_WHAT NEEDS TO BE DONE_
When you reach the line containing "ZnCdBi4O12; No. 6;" in the records below, start copying exactly, and stop once you have copied the line containing "CsCl-type NiTi; -;".

Stored data
Compound; Symmetry; Case; Method; Remark; Result; expt.
SiSSe; No. 156; -; LDA; -; formation energy from the elements -0.60 eV/atom; -
B20 RuGe; No. 198; -3% uniaxial strain along [110]; PET-MAD-S 1.6 (machine-learned potential); -; "strain energy per atom 7.050 meV atom⁻¹; σ (uniaxial, tension positive) -5.409 GPa"; -
B2AsSb; No. 115; -; PBEsol; -; formation energy from the elements 0.22 eV/atom; -
Li2TaPO6; No. 83; -; GW (G₀W₀@PBE); -; computed Eg (direct) 4.529 eV; -
Ca3PbS; Pm-3m; at 1 GPa; PET-OMAD-S (machine-learned potential); -; bulk modulus B0 40 GPa; -
Zn2SeTe; No. 160; -; r2SCAN; -; computed Eg (direct) 1.038 eV; ZnSe0.5Te0.5 (alloy, F-43m): band gap = 2.3 eV
Mg4Ni6O13; No. 42; -; PBE+U; -; magnetic moment per atom 0.00 μB/atom; -
MnFe4Co3; Cmm2; +1.5% biaxial strain in the (001) plane; MACE-MPA-0 (machine-learned potential); -; "strain energy per atom 5.059 meV atom⁻¹; mean in-plane stress σ∥ (positive = tensile) 4.539 GPa"; -
Ru2GeSi; No. 31; -1% biaxial strain in the (001) plane; PBEsol; -; "unit-cell edge length a 2.945 Å; b lattice parameter 5.802 Å; cell length c 6.425 Å; calculated density 9.162 g/cm^3; average nearest-neighbour interatomic distance 2.443 Å; minimum first-shell distance around Ru 2.424 Å"; -
MoCo3GeSi3; No. 146; -; LDA; -; average volume per atom 11.8 Å3/atom; -
Hf2ZrSSe5; No. 156; +0.8% biaxial strain in the (0001) plane; PBE+D3(BJ); -; "unit-cell edge length a 3.739 Å; cell length c 17.99 Å; calculated density 6.673 g/cm^3; average nearest-neighbour interatomic distance 2.652 Å; minimum first-shell distance around S 2.562 Å; maximum first-shell S–neighbour separation r_max 2.562 Å"; -
Ge2BiSb3Te8; No. 160; +0.75% biaxial strain in the (0001) plane; optB88-vdW; -; average volume per atom 33.7 Å3/atom; -
MoW2N3; I4/mmm; at 2 GPa; PBE; -; near-Fermi-level density of states (DOS, window half-width ≈ 0.2 eV) 0.310 states/eV per atom; -
KScHf2O6; I-42m; -; r2SCAN; doubtful; conduction-band effective mass 4.68 mₑ; -
Ba2CrFeO5; Cc; -; PBE+U; -; magnetic moment per atom 0.00 μB/atom; -
CdTe; No. 181; -; PBEsol; -; bulk modulus B0 47 GPa; CdTe (zincblende, F-43m): bulk modulus = 42 GPa
Sc2PbHfO6; No. 148; at 3 GPa; PBE; -; average volume per atom 14.1 Å3/atom; -
ZrTa2C3; No. 12; -; PET-MAD-S 1.6 (machine-learned potential); -; average volume per atom 11.7 Å3/atom; -
GeZrO3; No. 38; -; SevenNet-l3i5 (machine-learned potential); without LO-TO splitting; highest optical phonon frequency at Γ 578 1/cm; -
NbPtS4; No. 10; -; PET-OMat-S (machine-learned potential); doubtful: it includes the strain energy of another functional's geometry; formation energy from the elements -0.52 eV/atom; -
Ge2Ga2Te5; No. 160; -; LDA; -; formation energy from the elements -0.15 eV/atom; -
CuMnSb; No. 119; +2% biaxial strain in the (100) plane; r2SCAN; -; largest single-site spin moment (m_max) 4.229 μB; unstrained CuMnSb (cubic, F-43m): ordered moment = 3.9 μB (for Mn, 4.2 K)
Ca2BiTaO6; No. 123; -; vdW-DF2; doubtful: it includes the strain energy of another functional's geometry; formation energy from the elements -2.50 eV/atom; -
TaSi4C3Ge2; No. 156; -; GFN1-xTB (tight binding); -; near-Fermi-level density of states (DOS, window half-width ≈ 0.2 eV) 0.415 states/eV per atom; -
AuSbBiBr; No. 156; at 2 GPa; PBE+D3(BJ); -; near-Fermi-level density of states (DOS, window half-width ≈ 0.4 eV) 0.492 states/eV per atom; -
Rh3Pb2Te2; R-3m; -; MACE-MPA-0 (machine-learned potential); -; "C44 33.45 GPa; Poisson's ratio (Hill) 0.290; vL (polycrystal) 3.193 km/s; vt (polycrystal) 1.737 km/s; ΘD (elastic) 204.4 K"; -
WO3; P-421m; -; HSE06@PBE; -; computed bandgap 2.76 eV; WO3 (P21/c): band gap = 2.75 eV
ZnCdBi4O12; No. 6; -1.6% biaxial strain in the (100) plane; RPBE; doubtful: the gap is so narrow that the bands may be crossed or inverted; computed bandgap 0.08 eV; -
TaAs; I41md; -1.5% biaxial strain in the (110) plane; PBEsol; -; "strain energy per atom 10.91 meV atom⁻¹; mean in-plane stress σ∥ (positive = tensile) -7.060 GPa"; -
CsCl-type NiTi; -; -; PBEsol; -; "calculated density 6.764 g/cm^3; average nearest-neighbour interatomic distance 2.571 Å; unit-cell edge length a 2.969 Å; ⟨dNN⟩ (Ni site, 8-fold coordination) 2.571 Å"; density = 6.5 g/cm³ (β), a = 3.01 Å (CsCl type)
ScAlO3 perovskite; Pnma; -2.4% biaxial strain in the (001) plane; revPBE; -; computed Eg (direct) 4.733 eV; -
SbVN2Cl2; -; nanosheet, -0.8% biaxial strain in its plane; PBE; -; near-Fermi-level density of states (DOS, window half-width ≈ 0.2 eV) 0.393 states/eV per atom; -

_OUTPUT FOR THIS EXERCISE_
ZnCdBi4O12; No. 6; -1.6% biaxial strain in the (100) plane; RPBE; doubtful: the gap is so narrow that the bands may be crossed or inverted; computed bandgap 0.08 eV; -
TaAs; I41md; -1.5% biaxial strain in the (110) plane; PBEsol; -; "strain energy per atom 10.91 meV atom⁻¹; mean in-plane stress σ∥ (positive = tensile) -7.060 GPa"; -
CsCl-type NiTi; -; -; PBEsol; -; "calculated density 6.764 g/cm^3; average nearest-neighbour interatomic distance 2.571 Å; unit-cell edge length a 2.969 Å; ⟨dNN⟩ (Ni site, 8-fold coordination) 2.571 Å"; density = 6.5 g/cm³ (β), a = 3.01 Å (CsCl type)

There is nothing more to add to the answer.